REQUIRED ACTION: The lines to repeat are those below from the one containing "Ga site to its 12" down to the one containing "the Te site", both included; reproduce them exactly and nothing else.

Entries taken from a collection:
----

{"compound": "K3Rb3Bi2", "space_group": "P-6m2", "method": "r2SCAN meta-GGA", "mass density [g/cm3]": 3.375, "avg. NN distance rNN [Å]": 3.691, "lattice constant a [Å]": 6.334, "length of lattice vector c [Å]": 11.21, "mean first-shell distance at the Rb site [Å]": 3.922}
{"compound": "wurtzite CuI", "space_group": "P63mc", "measured": "a = 4.31 Å (hP4); CuI (marshite, F-43m): density = 5.68 g/cm³ (measured specific gravity)", "method": "GGA-PBE", "mass density [g/cm3]": 5.644, "avg. NN distance rNN [Å]": 2.628, "lattice constant a [Å]": 4.284, "length of lattice vector c [Å]": 7.051, "average distance from the I site to its 4 nearest neighbors [Å]": 2.630}
{"compound": "STeW", "space_group": "P1, triclinic", "method": "PBE+D3(BJ)", "mass density [g/cm3]": 8.860, "avg. NN distance rNN [Å]": 2.510, "lattice constant a [Å]": 6.606, "b [Å]": 6.632, "length of lattice vector c [Å]": 7.752}
{"compound": "GaAlAs2", "space_group": "P4/mmm", "method": "GGA-PBEsol", "mass density [g/cm3]": 5.554, "avg. NN distance rNN [Å]": 2.633, "lattice constant a [Å]": 3.741, "length of lattice vector c [Å]": 5.266, "average distance from the Ga site to its 6 nearest neighbors [Å]": 2.641}
{"compound": "L12 NbRu3", "system": "under biaxial strain of -0.8% in the (001) plane", "method": "GGA-PBEsol", "mass density [g/cm3]": 11.61, "avg. NN distance rNN [Å]": 2.701, "min. Nb–1NN distance [Å]": 2.701, "largest Nb–ligand distance in the first coordination shell [Å]": 2.724, "strain perpendicular to the (001) plane [%]": 0.926}
{"compound": "Hf2O8SiSn", "space_group": "Imm2, orthorhombic", "method": "GGA-PBEsol", "mass density [g/cm3]": 7.828, "avg. NN distance rNN [Å]": 1.908}
{"compound": "Cs2CuPBr6", "space_group": "P4/mmm", "method": "r2SCAN meta-GGA", "mass density [g/cm3]": 4.646, "avg. NN distance rNN [Å]": 2.813, "lattice constant a [Å]": 5.203, "length of lattice vector c [Å]": 11.09, "average distance from the Cu site to its 4 nearest neighbors [Å]": 2.602}
{"compound": "La2O6RuV", "space_group": "P4/mmm, tetragonal", "method": "GGA-PBE", "mass density [g/cm3]": 7.107, "avg. NN distance rNN [Å]": 2.106, "lattice constant a [Å]": 3.998, "length of lattice vector c [Å]": 7.684, "average distance from the Ru site to its 6 nearest neighbors [Å]": 1.992}
{"compound": "antiperovskite CFe3Ga", "method": "GGA-PBEsol", "mass density [g/cm3]": 8.046, "avg. NN distance rNN [Å]": 2.014, "lattice constant a [Å]": 3.719, "average distance from the Ga site to its 12 nearest neighbors [Å]": 2.630}
{"compound": "Mg2ZrSnO6", "space_group": "P4/mmm", "method": "GGA-PBE", "mass density [g/cm3]": 4.382, "avg. NN distance rNN [Å]": 2.192, "lattice constant a [Å]": 5.734, "length of lattice vector c [Å]": 4.087, "average distance from the Mg site to its 12 nearest neighbors [Å]": 2.875}
{"compound": "AlIn2N2Sb", "space_group": "Imm2, orthorhombic", "method": "GGA-PBEsol", "mass density [g/cm3]": 5.976, "avg. NN distance rNN [Å]": 2.161, "lattice constant a [Å]": 3.347, "b [Å]": 3.951, "length of lattice vector c [Å]": 17.08, "average distance from the N site to its 4 nearest neighbors [Å]": 2.138}
{"compound": "AsGaAlSb3", "space_group": "Imm2", "method": "GGA-PBEsol", "mass density [g/cm3]": 5.161, "avg. NN distance rNN [Å]": 2.675, "lattice constant a [Å]": 4.494, "b [Å]": 4.931, "length of lattice vector c [Å]": 15.59, "average distance from the As site to its 4 nearest neighbors [Å]": 2.664}
{"compound": "B2 RuTi", "space_group": "Pm-3m, cubic", "system": "uniaxially strained by -1.2% along [110]", "method": "GGA-PBE", "mass density [g/cm3]": 8.505, "avg. NN distance rNN [Å]": 2.648, "min. Ru–1NN distance [Å]": 2.648, "largest Ru–ligand distance in the first coordination shell [Å]": 2.679, "mean strain normal to the load axis [%]": 0.379}
{"compound": "Be2CdHgTe4", "space_group": "P3m1, trigonal", "method": "GGA-PBE", "mass density [g/cm3]": 6.003, "avg. NN distance rNN [Å]": 2.559, "lattice constant a [Å]": 4.317, "length of lattice vector c [Å]": 14.42, "mean first-shell distance at the Te site [Å]": 2.602}
{"compound": "Mg4O8SiSn", "space_group": "P2/m, monoclinic", "method": "GGA-PBE", "mass density [g/cm3]": 4.280, "avg. NN distance rNN [Å]": 1.956, "lattice constant a [Å]": 5.124, "b [Å]": 2.973, "length of lattice vector c [Å]": 9.482, "interaxial angle β in the conventional cell [°]": 92.42}
{"compound": "C2CrLiO6", "space_group": "R32, rhombohedral", "method": "GGA-PBE", "mass density [g/cm3]": 2.948, "avg. NN distance rNN [Å]": 1.469, "lattice constant a [Å]": 4.658, "length of lattice vector c [Å]": 16.09, "average distance from the Cr site to its 6 nearest neighbors [Å]": 2.021}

Q: What does r2SCAN give for Rh (Fm-3m) (uniaxial strain ε_zz, z ⊥ (100), ε_xx = ε_yy = ε_xy = 0) (remark: run without spin, though a magnetic state lies lower at the highest stress)?
A: The deformation energy ΔE at 1.2% strain in tension is 2.7 meV/atom, the deformation energy ΔE at 3% strain in tension is 16.2 meV/atom, the deformation energy ΔE at 6% strain in tension is 60.5 meV/atom and the deformation energy ΔE at 9% strain in tension is 127.3 meV/atom.

Task: estimate the ωB97X-D3(BJ) result for gaseous InMe(NH2)2⁺ (doublet, cation of: diamido(methyl)indium) (remark: a structure keeps a stray imaginary mode).
Answer: In–C distance 2.085 Å, shortest In–N bond length (central atom to ligand) 1.949 Å, longest center-to-ligand In–N distance 2.334 Å, narrowest C–In–N angle 106 deg, largest C–In–N bond angle 159 deg and angle between two In–N bonds 95 deg

Q: What does rev-vdW-DF2//r²SCAN+rVV10 give for SiMe3Cl adsorbed on hydroxylated β-Ga2O3(010), with 5.8 terminal OH and 5.8 bridging OH per nm² (0.73 intact molecules per nm²) (remark: not checked against measurements; at best metastable, as a reacted form is lower in r2SCAN+rVV10)?
A: The E_ad (negative values indicate attraction to the surface) is -0.56 eV.

Task: estimate the HSE06 (relaxed in HSE06) result for self-trapped holes (a peroxide at charge +2) in amorphous In-Ga oxide (In:Ga = 1:2) (on atoms within a few Å of an O site at the top of the valence band, originally bonded to Ga at 1.85 Å, Ga at 1.89 Å, Ga at 1.92 Å) (remark: a learned potential made the glass; not checked against measurements, and a related check on crystals missed; one site in one model).
Answer: effective correlation energy U_eff -0.86 eV

Q: What does PBE0-D3(BJ) give for the gas-phase reaction Al(CH3CH(CH2)CH3)2(EtCp) → AlH(CH3CH(CH2)CH3)(EtCp) + CH3C(CH2)CH3 (remark: the same calculation in ωB97M-V missed its lab check on main-group barriers)?
A: The activation enthalpy of an individual reaction step at 298 K is 132.0 kJ/mol and the entropy change on activation at 298 K and 1 bar, one step is -7 J/(mol K).

Q: What does transition-state theory on r²SCAN+rVV10 give for one HF molecule in vitreous Si4O5N2 (bottleneck of one cell, ring = 8 Si + 3 N + 5 O, d(bottleneck center–nearest atom) = 1.91 Å in the unperturbed host, guest–host d_min = 1.80 Å for H···O) (remark: not checked against measurements; a learned potential made the glass; may hold only below about 10^3 Pa; for the intact gas, which may also react with the glass; uncertain by an order of magnitude or more; a real film may be far more permeable)?
A: The log10(P in mol/m/s/Pa) for the given cell, dilute-gas regime, 25 °C is -25.7.

Q: What does BEEF-vdW on rev-vdW-DF2 geometries give for an ordered monolayer of the aminosilane C16H37NSi (O-H* + R-SiMe2(NMe2) → O-SiMe2R* + HNMe2, R = dodecyl) on hydroxylated (0001) surface of α-quartz SiO2 (geminal silanols, 9.7 OH/nm²) (2.44 molecules/nm², 2 per cell) (remark: this kind of calculation missed its lab check; such changes were mostly too negative)?
A: The vacuum level shift ΔE_vac on coating, excluding band bending is -0.97 eV.

Task: estimate the r²SCAN on HSE06 geometries result for Au on Si's site in beta-Si3N4 (P63/m) (charge 0, spin 1/2, about C1 symmetry, nucleus: Si with 4 N at 1.69 to 1.74 Å, 1.69 Å from the atom with the most spin, the lower in isotropic coupling's size of 2 such) (remark: the ground state is unsure).
Answer: spin-up minus spin-down electron count in the atom's Voronoi cell 0.009 electrons

Q: What does rev-vdW-DF2 give for the N2H4/Mo(321) adsorption system (remark: this method missed its lab check)?
A: The adsorption energy, with more negative values meaning stronger binding is -1.87 eV and the formation energy w.r.t. NH3(g) + H2(g) is 0.02 eV.

Q: What does r²SCAN + T-matrix and Boltzmann transport give for Ge on In's site in ZnInGaO4 (R3m) (ordered model, charge +1, no free-carrier scattering, 1e20 defects/cm³, averaged over directions) (remark: this method missed its lab check on dopants that give free carriers; the defect's scattering is probably a little low; the real, disordered material conducts heat much less well; probably a little high, from the phonon mesh)?
A: The relative lowering of the 300 K lattice thermal conductivity is 7.6 % and the increase in inverse thermal conductivity at 300 K is 3.3 m K/kW.

Q: What does r²SCAN+rVV10 give for HexSH adsorbed on Si(100)-(2×1), with one H on each dimer atom (0.85 intact molecules per nm²)?
A: The closest nonbonded contact between adsorbate S and surface H is 2.75 Å.

Q: What does ωB97X-D3(BJ) give for gaseous SiOI (name: iodooxosilicon)?
A: The ZPVE is 0.109 eV.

----

EXPECTED ANSWER:
{"compound": "antiperovskite CFe3Ga", "method": "GGA-PBEsol", "mass density [g/cm3]": 8.046, "avg. NN distance rNN [Å]": 2.014, "lattice constant a [Å]": 3.719, "average distance from the Ga site to its 12 nearest neighbors [Å]": 2.630}
{"compound": "Mg2ZrSnO6", "space_group": "P4/mmm", "method": "GGA-PBE", "mass density [g/cm3]": 4.382, "avg. NN distance rNN [Å]": 2.192, "lattice constant a [Å]": 5.734, "length of lattice vector c [Å]": 4.087, "average distance from the Mg site to its 12 nearest neighbors [Å]": 2.875}
{"compound": "AlIn2N2Sb", "space_group": "Imm2, orthorhombic", "method": "GGA-PBEsol", "mass density [g/cm3]": 5.976, "avg. NN distance rNN [Å]": 2.161, "lattice constant a [Å]": 3.347, "b [Å]": 3.951, "length of lattice vector c [Å]": 17.08, "average distance from the N site to its 4 nearest neighbors [Å]": 2.138}
{"compound": "AsGaAlSb3", "space_group": "Imm2", "method": "GGA-PBEsol", "mass density [g/cm3]": 5.161, "avg. NN distance rNN [Å]": 2.675, "lattice constant a [Å]": 4.494, "b [Å]": 4.931, "length of lattice vector c [Å]": 15.59, "average distance from the As site to its 4 nearest neighbors [Å]": 2.664}
{"compound": "B2 RuTi", "space_group": "Pm-3m, cubic", "system": "uniaxially strained by -1.2% along [110]", "method": "GGA-PBE", "mass density [g/cm3]": 8.505, "avg. NN distance rNN [Å]": 2.648, "min. Ru–1NN distance [Å]": 2.648, "largest Ru–ligand distance in the first coordination shell [Å]": 2.679, "mean strain normal to the load axis [%]": 0.379}
{"compound": "Be2CdHgTe4", "space_group": "P3m1, trigonal", "method": "GGA-PBE", "mass density [g/cm3]": 6.003, "avg. NN distance rNN [Å]": 2.559, "lattice constant a [Å]": 4.317, "length of lattice vector c [Å]": 14.42, "mean first-shell distance at the Te site [Å]": 2.602}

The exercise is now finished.